#### WORK REQUIRED:
After locating the line with "Pt 4.182 0.804 34.197", reproduce it and all following lines of the listing below exactly, stopping only at the final line.

•••••

Pt 2.787 4.827 6.785
Pt 5.579 4.829 6.786
Pt 1.394 7.236 6.786
Pt 4.18 7.236 6.786
Pt 5.574 -3.218 9.087
Pt 1.391 -0.801 9.081
Pt 4.184 -0.801 9.081
Pt 6.976 -0.809 9.092
Pt 0.002 1.605 9.081
Pt 2.787 1.609 9.067
Pt 5.572 1.605 9.081
Pt 1.398 4.023 9.081
Pt 4.176 4.023 9.081
Pt 6.96 4.018 9.092
Pt 0 6.437 9.087
Pt 2.787 6.446 9.092
Pt 4.181 -2.412 11.387
Pt 6.969 -2.415 11.387
Pt 0 0 11.387
Pt 2.787 0.002 11.38
Pt 5.575 0 11.387
Pt 1.395 2.413 11.38
Pt 4.179 2.413 11.38
Pt 6.966 2.412 11.387
Pt 0.002 4.827 11.387
Pt 2.787 4.828 11.387
Pt 5.572 4.827 11.387
Pt 1.393 7.243 11.387
Pt 6.968 -4.022 13.657
Pt 2.787 -1.609 13.657
Pt 5.574 -1.609 13.657
Pt 1.394 0.805 13.655
Pt 4.18 0.805 13.655
Pt 6.967 0.805 13.657
Pt 0 3.218 13.657
Pt 2.787 3.217 13.655
Pt 5.574 3.218 13.657
Pt 1.393 5.631 13.657
Pt 4.181 5.631 13.657
Pt 0.001 8.046 13.657
Pt 5.574 -3.218 15.931
Pt 1.394 -0.804 15.931
Pt 4.18 -0.804 15.931
Pt 6.968 -0.804 15.931
Pt 0 1.609 15.931
Pt 2.787 1.609 15.93
Pt 5.574 1.609 15.931
Pt 1.394 4.022 15.931
Pt 4.181 4.022 15.931
Pt 6.968 4.023 15.931
Pt 0 6.437 15.931
Pt 2.787 6.436 15.931
Pt 4.181 -2.414 18.207
Pt 6.968 -2.414 18.207
Pt 0 0 18.207
Pt 2.787 0 18.207
Pt 5.574 0 18.207
Pt 1.394 2.414 18.207
Pt 4.181 2.414 18.207
Pt 6.968 2.414 18.207
Pt 0 4.827 18.207
Pt 2.787 4.827 18.207
Pt 5.574 4.827 18.207
Pt 1.393 7.241 18.207
Pt 6.968 -4.023 20.483
Pt 2.787 -1.609 20.483
Pt 5.574 -1.609 20.483
Pt 1.394 0.805 20.484
Pt 4.18 0.805 20.484
Pt 6.968 0.804 20.483
Pt 0 3.218 20.483
Pt 2.787 3.218 20.484
Pt 5.574 3.218 20.483
Pt 1.394 5.632 20.483
Pt 4.18 5.632 20.483
Pt 0 8.046 20.483
Pt 5.574 -3.218 22.757
Pt 1.394 -0.804 22.758
Pt 4.181 -0.804 22.758
Pt 6.968 -0.805 22.758
Pt 0 1.609 22.758
Pt 2.787 1.609 22.76
Pt 5.574 1.609 22.758
Pt 1.394 4.023 22.758
Pt 4.181 4.023 22.758
Pt 6.968 4.023 22.758
Pt 0 6.437 22.757
Pt 2.787 6.436 22.758
Pt 4.18 -2.414 25.028
Pt 6.968 -2.413 25.028
Pt 0.001 0.001 25.03
Pt 2.787 0.001 25.032
Pt 5.573 0.001 25.03
Pt 1.394 2.413 25.032
Pt 4.18 2.413 25.032
Pt 6.968 2.414 25.028
Pt -0.001 4.827 25.028
Pt 2.787 4.826 25.03
Pt 5.575 4.827 25.028
Pt 1.394 7.241 25.028
Pt 6.968 -4.023 27.329
Pt 2.787 -1.609 27.33
Pt 5.574 -1.609 27.329
Pt 1.393 0.805 27.337
Pt 4.181 0.805 27.337
Pt 6.968 0.805 27.329
Pt 0 3.218 27.33
Pt 2.787 3.218 27.337
Pt 5.575 3.218 27.33
Pt 1.393 5.632 27.329
Pt 4.181 5.632 27.329
Pt 0 8.045 27.329
Pt 4.181 -2.412 29.63
Pt 6.969 -2.415 29.63
Pt 0 0 29.633
Pt 2.787 0.001 29.638
Pt 5.574 0 29.633
Pt 1.394 2.413 29.638
Pt 4.18 2.413 29.638
Pt 6.967 2.413 29.63
Pt 0.001 4.827 29.63
Pt 2.787 4.827 29.633
Pt 5.573 4.827 29.63
Pt 1.393 7.243 29.63
Pt 5.574 -3.218 31.9
Pt 1.396 -0.803 31.907
Pt 4.178 -0.803 31.907
Pt 6.964 -0.802 31.896
Pt 0.002 1.61 31.907
Pt 2.787 1.609 31.92
Pt 5.572 1.61 31.907
Pt 1.394 4.02 31.907
Pt 4.18 4.02 31.907
Pt 6.971 4.025 31.896
Pt 0 6.437 31.9
Pt 2.787 6.432 31.896
Pt 5.578 -1.611 34.175
Pt 8.359 -1.608 34.176
Pt 1.393 0.804 34.197
Pt 4.182 0.804 34.197
Pt 6.971 0.803 34.175
Pt 2.787 3.219 34.197
Pt 5.576 3.22 34.176
Pt 8.358 3.216 34.175
Pt 1.394 5.636 34.175
Pt 4.181 5.636 34.175
Pt 6.964 5.63 34.175
Pt 2.787 8.043 34.176
Pt 4.185 -2.396 36.457
Pt 6.981 -2.426 36.457
Pt 2.787 0.018 36.484
Pt 5.593 -0.011 36.452
Pt 1.409 2.405 36.484
Pt 4.165 2.405 36.484
Pt 6.955 2.401 36.457
Pt 0.017 4.823 36.457
Pt 2.787 4.849 36.452
Pt 5.557 4.823 36.457
Pt 8.343 4.817 36.452
Pt 1.389 7.258 36.457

•••••

#### EXERCISE SOLUTION:
Pt 4.182 0.804 34.197
Pt 6.971 0.803 34.175
Pt 2.787 3.219 34.197
Pt 5.576 3.22 34.176
Pt 8.358 3.216 34.175
Pt 1.394 5.636 34.175
Pt 4.181 5.636 34.175
Pt 6.964 5.63 34.175
Pt 2.787 8.043 34.176
Pt 4.185 -2.396 36.457
Pt 6.981 -2.426 36.457
Pt 2.787 0.018 36.484
Pt 5.593 -0.011 36.452
Pt 1.409 2.405 36.484
Pt 4.165 2.405 36.484
Pt 6.955 2.401 36.457
Pt 0.017 4.823 36.457
Pt 2.787 4.849 36.452
Pt 5.557 4.823 36.457
Pt 8.343 4.817 36.452
Pt 1.389 7.258 36.457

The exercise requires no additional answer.